THE PROBLEM. Every record must come back exactly as given.
DATA Start Marker
Estimates for ideal, clean interfaces

## Fd-3m MgCu2(111) on Im-3m Cr(111)
surrogate r2SCAN+rVV10 results
work per unit area to separate the interface into two free surfaces: 3.25 J m⁻²

## HoRh (110) (Pm3̄m) on CaIn₂P₂ (101̄0) (P6₃/mmc)
surrogate r2SCAN+rVV10 results
remark: this method failed a lab check: work of separation
work per unit area to separate the interface into two free surfaces: 1.54 J m⁻²

## Fddd Ag2SO4(001) on Pnma SrCO3(100)
surrogate r2SCAN+rVV10 results
work per unit area to separate the interface into two free surfaces: 0.8 J m⁻²

## Ca₂Ge (100) (Pnma) on SrCaGe (100) (Pnma)
surrogate r2SCAN+rVV10 results
work per unit area to separate the interface into two free surfaces: 1.55 J m⁻²

## CuSe₂ (101) (Pnnm) on Zr (101̄0) (P6₃/mmc)
surrogate r2SCAN+rVV10 results
work per unit area to separate the interface into two free surfaces: 4.26 J m⁻²

## CrB (021) (Cmcm) on Nb₃B₂ (110) (P4/mbm)
surrogate r2SCAN+rVV10 results
work per unit area to separate the interface into two free surfaces: 6.33 J m⁻²

## PdGa (110) (P2₁3) on Ta (100) (Im3̄m)
surrogate r2SCAN+rVV10 results
work per unit area to separate the interface into two free surfaces: 3.93 J m⁻²

## HfSi₂ (101) with a Ru (0001) overlayer
surrogate r2SCAN+rVV10 results
remark: this method has passed no lab check, and failed one on pairs that react
reversible work per unit area to separate the interface into two free surfaces: 4.31 J m⁻²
Machine-learning estimates, not calculations

With ML-estimated r²SCAN+rVV10, we obtain for a CuAl(11-2)/Zr2Ni(101) stack a work of separation W_sep of 3.5 J m-2.
With ML-estimated r²SCAN+rVV10, we obtain for P63/mmc Nb2AlC(0001) on R-3m RbLaO2(0001) (remark: this method failed a lab check: work of separation) a work of separation W_sep of 0.3 J m-2.
Calculations on a RuSi(100)/ScPtSb(110) stack with ML-estimated r²SCAN+rVV10 yield a work of separation W_sep of 2.6 J m-2.
With ML-estimated r²SCAN+rVV10, we obtain for P-3m1 SrZn2As2(0001) on P42/nmc HfO2(101) a work of separation W_sep of 0.8 J m-2.
With ML-estimated r²SCAN+rVV10, we obtain for a V3Sn(110)/TiAl3(101) stack a work of separation W_sep of 4.5 J m-2.
With ML-estimated r²SCAN+rVV10, we obtain for Fm-3m Ag(111) on Fm-3m ScSe(100) a work of separation W_sep of 1.1 J m-2.
With ML-estimated r²SCAN+rVV10, we obtain for a Ba2OTe(001)/Sb2Te2Se(0001) stack a work of separation W_sep of 0.3 J m-2.
Calculations on a Bi2MgO6(100)/MgCN2(01-12) stack with ML-estimated r²SCAN+rVV10 yield a work of separation W_sep of 1.4 J m-2.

Estimated by a model fitted to DFT

compound	symmetry	system	functional	remark	result
zinc-blende SiGe	-	oxygen–arsenic complex (OGe–AsSi), an ordered alloy	ML-estimated HSE	-	binding energy of the complex (positive means attraction) for Fermi energy at the conduction band edge 1.66 eV
rutile stannic oxide	-	zirconium–boron complex (ZrSn–BSn)	ML-estimated HSE	-	binding energy of the complex (positive means attraction) for B_Sn¹⁺ + Zr_Sn⁰ → (B_Sn–Zr_Sn)¹⁺ 0.51 eV
m-hafnium dioxide	-	oxygen–nickel complex (O_i–Ni_i)	ML-estimated HSE	-	binding energy of the complex (positive means attraction) for Ni_i²⁺ + O_i²⁻ → (Ni_i–O_i)⁰ 1.61 eV
indium(III) phosphide (InP)	-	phosphorus–calcium complex (PIn–CaIn)	surrogate HSE	-	binding energy of the complex (positive means attraction) for Ca_In¹⁻ + P_In⁰ → (Ca_In–P_In)¹⁻ 0.27 eV
monoclinic zirconium oxide	-	nickel–hydrogen complex (Ni_i–H_i)	ML-estimated HSE	shallow levels aren't counted	(1+/2+) level relative to the valence band maximum 2.85 eV
beta-silicon nitride	P6_3/m	silicon–lithium complex (SiN–LiSi)	ML-HSE	-	binding energy of the complex (positive means attraction) for Li_Si⁰ + Si_N¹⁺ → (Li_Si–Si_N)¹⁺ 6.55 eV
silicon (Si)	-	carbon–magnesium complex (C_i–Mg_Si)	ML-predicted HSE	-	binding energy of the complex (positive means attraction) for Fermi energy at the conduction band edge 0.96 eV
4H-SiC	P63mc	Sc on Si's site next to Zn on C's site	ML-estimated HSE	shallow levels aren't counted	(2-/1-) level relative to the valence band maximum 2.02 eV
bixbyite indium sesquioxide	Ia-3	nitrogen–arsenic complex (N_i–As_O)	ML-predicted HSE	-	binding energy of the complex (positive means attraction) for As_O³⁺ + N_i¹⁺ → (As_O–N_i)⁴⁺ 1.45 eV
zinc telluride (ZnTe)	-	Au_i migration, +1 charge state	estimated HSE	-	migration barrier 0.38 eV
Ga2O3	C2/m	As migration by the interstitial mechanism, β-phase, charge +1	ML-r²SCAN	-	migration barrier 0.51 eV
gallium(III) nitride (GaN)	-	vacancy-assisted diffusion of substitutional molybdenum on gallium sites, -2 charge state	surrogate r²SCAN	-	migration barrier 2.7 eV
alpha-Al2O3	R-3c	Ge on Al's site next to Si on O's site	surrogate HSE	-	binding energy of the complex (positive means attraction) for Ge_Al¹⁺ + Si_O²⁺ → (Ge_Al–Si_O)³⁺ 0.46 eV
aluminum nitride (AlN)	-	potassium–boron complex (K_i–B_Al)	estimated HSE	shallow levels aren't counted	(1+/2+) level relative to the valence band maximum 0.23 eV
wurtzite ZnO	P63mc	Se on O's site next to Se on O's site	ML-HSE	-	binding energy of the complex (positive means attraction) for Se_O⁰ + Se_O⁰ → (Se_O–Se_O)⁰ 0.05 eV
quartz-type germanium oxide	-	potassium–nitrogen complex (K_i–N_O)	ML-HSE	-	binding energy of the complex (positive means attraction) for N_O¹⁺ + K_i¹⁺ → (N_O–K_i)²⁺ -0.66 eV
diamond-cubic Ge	Fd-3m	C on Ge's site next to interstitial Mn	estimated HSE	-	binding energy of the complex (positive means attraction) for C_Ge⁰ + Mn_i²⁺ → (C_Ge–Mn_i)²⁺ 0.12 eV
gallium(III) arsenide (GaAs)	-	nickel–boron complex (Ni_i–B_Ga)	ML-estimated HSE	shallow levels aren't counted	(0/1+) level relative to the valence band maximum 0.2 eV
C	Fd-3m	P on C's site next to interstitial Cl	ML-predicted HSE	shallow levels aren't counted	(1-/0) level relative to the valence band maximum 4.86 eV
hafnon (hafnium orthosilicate)	-	tin–phosphorus complex (SnSi–PO)	estimated HSE	shallow levels aren't counted	(1-/1+) level relative to the valence band maximum 2.94 eV
h-boron nitride	P6_3/mmc	vacancy–gallium complex (VB–GaB)	surrogate HSE	-	binding energy of the complex (positive means attraction) for Ga_B⁰ + V_B⁰ → (Ga_B–V_B)⁰ 2.2 eV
DATA End Marker
OUTPUT BELOW.
Estimates for ideal, clean interfaces

## Fd-3m MgCu2(111) on Im-3m Cr(111)
surrogate r2SCAN+rVV10 results
work per unit area to separate the interface into two free surfaces: 3.25 J m⁻²

## HoRh (110) (Pm3̄m) on CaIn₂P₂ (101̄0) (P6₃/mmc)
surrogate r2SCAN+rVV10 results
remark: this method failed a lab check: work of separation
work per unit area to separate the interface into two free surfaces: 1.54 J m⁻²

## Fddd Ag2SO4(001) on Pnma SrCO3(100)
surrogate r2SCAN+rVV10 results
work per unit area to separate the interface into two free surfaces: 0.8 J m⁻²

## Ca₂Ge (100) (Pnma) on SrCaGe (100) (Pnma)
surrogate r2SCAN+rVV10 results
work per unit area to separate the interface into two free surfaces: 1.55 J m⁻²

## CuSe₂ (101) (Pnnm) on Zr (101̄0) (P6₃/mmc)
surrogate r2SCAN+rVV10 results
work per unit area to separate the interface into two free surfaces: 4.26 J m⁻²

## CrB (021) (Cmcm) on Nb₃B₂ (110) (P4/mbm)
surrogate r2SCAN+rVV10 results
work per unit area to separate the interface into two free surfaces: 6.33 J m⁻²

## PdGa (110) (P2₁3) on Ta (100) (Im3̄m)
surrogate r2SCAN+rVV10 results
work per unit area to separate the interface into two free surfaces: 3.93 J m⁻²

## HfSi₂ (101) with a Ru (0001) overlayer
surrogate r2SCAN+rVV10 results
remark: this method has passed no lab check, and failed one on pairs that react
reversible work per unit area to separate the interface into two free surfaces: 4.31 J m⁻²
Machine-learning estimates, not calculations

With ML-estimated r²SCAN+rVV10, we obtain for a CuAl(11-2)/Zr2Ni(101) stack a work of separation W_sep of 3.5 J m-2.
With ML-estimated r²SCAN+rVV10, we obtain for P63/mmc Nb2AlC(0001) on R-3m RbLaO2(0001) (remark: this method failed a lab check: work of separation) a work of separation W_sep of 0.3 J m-2.
Calculations on a RuSi(100)/ScPtSb(110) stack with ML-estimated r²SCAN+rVV10 yield a work of separation W_sep of 2.6 J m-2.
With ML-estimated r²SCAN+rVV10, we obtain for P-3m1 SrZn2As2(0001) on P42/nmc HfO2(101) a work of separation W_sep of 0.8 J m-2.
With ML-estimated r²SCAN+rVV10, we obtain for a V3Sn(110)/TiAl3(101) stack a work of separation W_sep of 4.5 J m-2.
With ML-estimated r²SCAN+rVV10, we obtain for Fm-3m Ag(111) on Fm-3m ScSe(100) a work of separation W_sep of 1.1 J m-2.
With ML-estimated r²SCAN+rVV10, we obtain for a Ba2OTe(001)/Sb2Te2Se(0001) stack a work of separation W_sep of 0.3 J m-2.
Calculations on a Bi2MgO6(100)/MgCN2(01-12) stack with ML-estimated r²SCAN+rVV10 yield a work of separation W_sep of 1.4 J m-2.

Estimated by a model fitted to DFT

compound	symmetry	system	functional	remark	result
zinc-blende SiGe	-	oxygen–arsenic complex (OGe–AsSi), an ordered alloy	ML-estimated HSE	-	binding energy of the complex (positive means attraction) for Fermi energy at the conduction band edge 1.66 eV
rutile stannic oxide	-	zirconium–boron complex (ZrSn–BSn)	ML-estimated HSE	-	binding energy of the complex (positive means attraction) for B_Sn¹⁺ + Zr_Sn⁰ → (B_Sn–Zr_Sn)¹⁺ 0.51 eV
m-hafnium dioxide	-	oxygen–nickel complex (O_i–Ni_i)	ML-estimated HSE	-	binding energy of the complex (positive means attraction) for Ni_i²⁺ + O_i²⁻ → (Ni_i–O_i)⁰ 1.61 eV
indium(III) phosphide (InP)	-	phosphorus–calcium complex (PIn–CaIn)	surrogate HSE	-	binding energy of the complex (positive means attraction) for Ca_In¹⁻ + P_In⁰ → (Ca_In–P_In)¹⁻ 0.27 eV
monoclinic zirconium oxide	-	nickel–hydrogen complex (Ni_i–H_i)	ML-estimated HSE	shallow levels aren't counted	(1+/2+) level relative to the valence band maximum 2.85 eV
beta-silicon nitride	P6_3/m	silicon–lithium complex (SiN–LiSi)	ML-HSE	-	binding energy of the complex (positive means attraction) for Li_Si⁰ + Si_N¹⁺ → (Li_Si–Si_N)¹⁺ 6.55 eV
silicon (Si)	-	carbon–magnesium complex (C_i–Mg_Si)	ML-predicted HSE	-	binding energy of the complex (positive means attraction) for Fermi energy at the conduction band edge 0.96 eV
4H-SiC	P63mc	Sc on Si's site next to Zn on C's site	ML-estimated HSE	shallow levels aren't counted	(2-/1-) level relative to the valence band maximum 2.02 eV
bixbyite indium sesquioxide	Ia-3	nitrogen–arsenic complex (N_i–As_O)	ML-predicted HSE	-	binding energy of the complex (positive means attraction) for As_O³⁺ + N_i¹⁺ → (As_O–N_i)⁴⁺ 1.45 eV
zinc telluride (ZnTe)	-	Au_i migration, +1 charge state	estimated HSE	-	migration barrier 0.38 eV
Ga2O3	C2/m	As migration by the interstitial mechanism, β-phase, charge +1	ML-r²SCAN	-	migration barrier 0.51 eV
gallium(III) nitride (GaN)	-	vacancy-assisted diffusion of substitutional molybdenum on gallium sites, -2 charge state	surrogate r²SCAN	-	migration barrier 2.7 eV
alpha-Al2O3	R-3c	Ge on Al's site next to Si on O's site	surrogate HSE	-	binding energy of the complex (positive means attraction) for Ge_Al¹⁺ + Si_O²⁺ → (Ge_Al–Si_O)³⁺ 0.46 eV
aluminum nitride (AlN)	-	potassium–boron complex (K_i–B_Al)	estimated HSE	shallow levels aren't counted	(1+/2+) level relative to the valence band maximum 0.23 eV
wurtzite ZnO	P63mc	Se on O's site next to Se on O's site	ML-HSE	-	binding energy of the complex (positive means attraction) for Se_O⁰ + Se_O⁰ → (Se_O–Se_O)⁰ 0.05 eV
quartz-type germanium oxide	-	potassium–nitrogen complex (K_i–N_O)	ML-HSE	-	binding energy of the complex (positive means attraction) for N_O¹⁺ + K_i¹⁺ → (N_O–K_i)²⁺ -0.66 eV
diamond-cubic Ge	Fd-3m	C on Ge's site next to interstitial Mn	estimated HSE	-	binding energy of the complex (positive means attraction) for C_Ge⁰ + Mn_i²⁺ → (C_Ge–Mn_i)²⁺ 0.12 eV
gallium(III) arsenide (GaAs)	-	nickel–boron complex (Ni_i–B_Ga)	ML-estimated HSE	shallow levels aren't counted	(0/1+) level relative to the valence band maximum 0.2 eV
C	Fd-3m	P on C's site next to interstitial Cl	ML-predicted HSE	shallow levels aren't counted	(1-/0) level relative to the valence band maximum 4.86 eV
hafnon (hafnium orthosilicate)	-	tin–phosphorus complex (SnSi–PO)	estimated HSE	shallow levels aren't counted	(1-/1+) level relative to the valence band maximum 2.94 eV
h-boron nitride	P6_3/mmc	vacancy–gallium complex (VB–GaB)	surrogate HSE	-	binding energy of the complex (positive means attraction) for Ga_B⁰ + V_B⁰ → (Ga_B–V_B)⁰ 2.2 eV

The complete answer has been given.